:: To do ::
Using the records below, write out again exactly the lines that begin at the line containing "DFT (r2SCAN) gives AlB2-type" and end at the line containing "PBEsol on HSE06", and no other lines.

:: Material provided ::
- - -

r²SCAN+rVV10 and r²SCAN gives Ba2ZnBi2 [Ibam] a ⟨ε∞⟩ of 12.06.
r²SCAN + SOC gives positive charge carriers (holes) in cubic PbTiO3 a maximum power factor divided by relaxation time at 300 K of 9.8 ×10¹⁰ W/(m K² s), a maximum power factor divided by relaxation time at 600 K of 26 ×10¹⁰ W/(m K² s) and a maximum power factor divided by relaxation time at 900 K of 59 ×10¹⁰ W/(m K² s).
DFT (r2SCAN) predicts that orthorhombic CaAgAsO4 [Cmcm] has an average vibrational frequency of the silver atoms of 82 cm^-1, an average vibrational frequency of the calcium atoms of 216 cm^-1, an average vibrational frequency of the arsenic atoms of 323 cm^-1 and an average vibrational frequency of the oxygen atoms of 433 cm^-1.
DFT (r2SCAN) predicts that orthorhombic LiSrAs [Pnma] has a specific isochoric heat capacity cv at T = 298 K of 0.408 J/g·K.
DFT (r2SCAN) predicts that cubic Zn4B6O12Te [I-43m] has an avg. on-site spring constant k of Zn of 182 N/m, an avg. on-site spring constant k of B of 465 N/m, an avg. on-site spring constant k of O of 388 N/m and an avg. on-site spring constant k of Te of 182 N/m.
HSE06 + SOC predicts that positive charge carriers (holes) in monoclinic ordered Sn0.5Ge0.5PO4 [C2/m] has a S at carrier concentration 1e+18 cm⁻³ and T = 900 K of 803 uV/K, a S at carrier concentration 1e+19 cm⁻³ and T = 900 K of 605 uV/K, a S at carrier concentration 1e+20 cm⁻³ and T = 900 K of 406 uV/K and a S at carrier concentration 1e+21 cm⁻³ and T = 900 K of 209 uV/K.
hybrid DFT (HSE06) gives orthorhombic BaP10 [Cmc21] an electronic dielectric constant of 8.13, an index of refraction of 2.85, a Δn of 0.426, a sub-gap reflectivity R of 0.231 and an electronic part of the polarisability (αel) of 42.5 Å³ per formula unit.
r²SCAN+rVV10 predicts that orthorhombic BaGdCuTe3 [Cmcm] has a computed Eg^dir of 1.09 eV and a computed electronic band gap Eg with SOC included of 0.57 eV.
DFT (r2SCAN) gives Ba2La4CuPtO10 [Cmmm] an rms vibrational amplitude of Cu in the a direction at 298 K of 0.078 Å, a u_rms(Cu) along b at 298 K of 0.069 Å, an rms vibrational amplitude of copper in the c direction at 298 K of 0.061 Å, an rms vibrational amplitude of Pt in the a direction at 298 K of 0.060 Å, a u_rms(Pt) along b at 298 K of 0.071 Å and an rms vibrational amplitude of platinum in the c direction at 298 K of 0.055 Å.
r²SCAN+rVV10 predicts that GaSe2 [P1] (at 300 K) has a lattice thermal conductivity (κl) along [100] of 6.2 W/m-K, a κL along b of 2.4 W/m-K and a κ_lat (c axis) of 3.1 W/m-K.
hybrid DFT (HSE06) predicts that triclinic Sc11Nb3O24 [P1] has an electronic dielectric constant of 4.45, an index of refraction of 2.11, a Δn of 0.055, a sub-gap reflectivity R of 0.127 and an electronic part of the polarisability (αel) of 55.1 Å³ per formula unit.
HSE06 + SOC gives positive charge carriers (holes) in monoclinic Bi2WO4(TeO3)2 [C2/c] a S at carrier concentration 1e+18 cm⁻³ and T = 300 K of 577 uV/K, a S at carrier concentration 1e+19 cm⁻³ and T = 300 K of 381 uV/K, a S at carrier concentration 1e+20 cm⁻³ and T = 300 K of 201 uV/K and a S at carrier concentration 1e+21 cm⁻³ and T = 300 K of 72 uV/K.
DFT (r2SCAN) gives AlB2-type CrB2 a combined compliance S11 + S12 (0 K) of 1.48 1/TPa, an elastic compliance S13 at 0 K of -0.24 1/TPa and an elastic compliance S33 at 0 K of 2.65 1/TPa.
PBEsol on HSE06 bands + SOC predicts that positive charge carriers (holes) in rhombohedral ordered LiTa0.5Nb0.5O3 [R3] (remark: The conductivity mass isn't shown to be converged with the carriers' mesh of wavevectors; Along at least one direction, the mobility isn't converged) has an effective DOS at 300 K of 13 ×10¹⁹ per cm³, a modeled Seebeck coefficient at a carrier concentration of 1 × 10¹⁸ cm⁻³ and 300 K of 620 uV/K, a modeled maximum power factor at 300 K of 5.8 μW/(cm K²), an electronic dielectric constant of 4.50, a low-frequency dielectric constant ε(0) of 36.2 and a phonon cutoff energy of 109 meV.
DFT (r2SCAN) gives beta-HgCrO4 a distance to the convex hull of 0.0 meV/atom, a cohesive energy of 3.87 eV atom⁻¹, a density ρ of 5.84 g/cc and an E_form (SOC) of -1.314 eV atom⁻¹. In experiments on HgCrO4 (monoclinic), the density is 6.06 g/cm³ (298 K).
DFT (r2SCAN) gives tetragonal CuMg2AlSe4 [I-42m] a root-mean-square displacement of Cu along one axis at 298 K of 0.143 Å, a root-mean-square displacement of Mg along one axis at 298 K of 0.117 Å, a root-mean-square displacement of Al along one axis at 298 K of 0.102 Å and a root-mean-square displacement of Se along one axis at 298 K of 0.104 Å.
r²SCAN+U predicts that triclinic SrMn2(P2O7)2 [P-1] has a magnetization M of 0.00 Bohr magnetons per atom.
r²SCAN+rVV10 predicts that rhombohedral CdIn4P4S [R3m] (at a temperature of 300 K) has a median mean free path (MFP) of heat-conducting phonons of 180 nm, a median group velocity vg of the heat carriers of 2.2 km s⁻¹ and a median phonon lifetime (heat-carrying modes) of 86 ps.
r²SCAN+rVV10 gives tetragonal Ba(OH)Br·2H2O [P4/nmm] an rms vibrational amplitude of barium in the c direction at 298 K of 0.127 Å, a u_rms,⊥c(Ba, 298 K) of 0.108 Å, an rms vibrational amplitude of oxygen in the c direction at 298 K of 0.146 Å, a u_rms,⊥c(O, 298 K) of 0.131 Å, an rms vibrational amplitude of hydrogen in the c direction at 298 K of 0.175 Å and a u_rms,⊥c(H, 298 K) of 0.194 Å.
DFT (r2SCAN) predicts that β-Li2TiO3 [C2/c] has an εs of 30.4. Measurements on Li2TiO3 (C2/c) find a static permittivity of 22.2 (β, monoclinic, ceramic, microwave frequency, sintered at 1250 C, not fully dense (3.183 g/cm3)).
r²SCAN + SOC predicts that monoclinic Tl2PbZrSe4 [C2/c] (remark: The undoped crystal's own electrons and holes change the coefficient by 10 μV/K or more up to 10¹⁸ per cm³ at 900 K, and the second set's often at heavier doping and lower temperature too. Those values hang on the gap, and on giving electrons and holes the same relaxation time. r2SCAN usually makes a gap too narrow. HSE06 gives these bands a gap of 0.82 eV) has a number density of carriers of each sign without doping at 300 K of 2.4e+13 cm⁻³, a number density of carriers of each sign without doping at 600 K of 3.5e+16 cm⁻³ and a number density of carriers of each sign without doping at 900 K of 6.2e+17 cm⁻³.
DFT (r2SCAN) predicts that hexagonal CuAuGa2O4 [P-6m2] has an elastic modulus c11 of 265 GPa, an elastic modulus c12 of 100 GPa, an elastic modulus c13 of 109 GPa, an elastic modulus c33 of 489 GPa and an elastic modulus c44 of 29.9 GPa.
r²SCAN+rVV10 gives triclinic As2Se3 [P-1] (at a temperature of 300 K) a median vg of heat-carrying phonons along the κ_max direction of 1.0 km s⁻¹ and a median phonon lifetime (heat-carrying modes, κ_max direction) of 7.0 ps.
r²SCAN + SOC gives positive charge carriers (holes) in monoclinic YAgMo2O8 [C2/m] a S at carrier concentration 1e+18 cm⁻³ and T = 600 K of 743 uV/K, a S at carrier concentration 1e+19 cm⁻³ and T = 600 K of 545 uV/K, a S at carrier concentration 1e+20 cm⁻³ and T = 600 K of 346 uV/K and a S at carrier concentration 1e+21 cm⁻³ and T = 600 K of 148 uV/K.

- - -

:: Final answer ::
DFT (r2SCAN) gives AlB2-type CrB2 a combined compliance S11 + S12 (0 K) of 1.48 1/TPa, an elastic compliance S13 at 0 K of -0.24 1/TPa and an elastic compliance S33 at 0 K of 2.65 1/TPa.
PBEsol on HSE06 bands + SOC predicts that positive charge carriers (holes) in rhombohedral ordered LiTa0.5Nb0.5O3 [R3] (remark: The conductivity mass isn't shown to be converged with the carriers' mesh of wavevectors; Along at least one direction, the mobility isn't converged) has an effective DOS at 300 K of 13 ×10¹⁹ per cm³, a modeled Seebeck coefficient at a carrier concentration of 1 × 10¹⁸ cm⁻³ and 300 K of 620 uV/K, a modeled maximum power factor at 300 K of 5.8 μW/(cm K²), an electronic dielectric constant of 4.50, a low-frequency dielectric constant ε(0) of 36.2 and a phonon cutoff energy of 109 meV.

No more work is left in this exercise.